- [DIRECTIONS]: Transcribe exactly the lines that begin the material and continue through the line containing "amorphous SiO2/HfO2 with a mixed-oxide dipole layer (50%". Leave out whatever follows.

- [RAW DATA]:
*** Begin section ***

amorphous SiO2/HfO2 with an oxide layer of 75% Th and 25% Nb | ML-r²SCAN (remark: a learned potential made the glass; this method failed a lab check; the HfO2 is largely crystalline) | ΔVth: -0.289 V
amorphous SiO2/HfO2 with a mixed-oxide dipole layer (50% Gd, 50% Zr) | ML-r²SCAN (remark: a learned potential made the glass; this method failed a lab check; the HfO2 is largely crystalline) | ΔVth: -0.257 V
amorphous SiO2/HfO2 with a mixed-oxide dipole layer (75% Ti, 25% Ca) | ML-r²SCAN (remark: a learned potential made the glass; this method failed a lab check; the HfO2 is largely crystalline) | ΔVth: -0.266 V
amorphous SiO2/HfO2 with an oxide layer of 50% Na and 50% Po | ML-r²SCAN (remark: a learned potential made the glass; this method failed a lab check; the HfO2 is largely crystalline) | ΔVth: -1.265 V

*** End section ***

- [OUTPUT OF THE EXERCISE]:
amorphous SiO2/HfO2 with an oxide layer of 75% Th and 25% Nb | ML-r²SCAN (remark: a learned potential made the glass; this method failed a lab check; the HfO2 is largely crystalline) | ΔVth: -0.289 V
amorphous SiO2/HfO2 with a mixed-oxide dipole layer (50% Gd, 50% Zr) | ML-r²SCAN (remark: a learned potential made the glass; this method failed a lab check; the HfO2 is largely crystalline) | ΔVth: -0.257 V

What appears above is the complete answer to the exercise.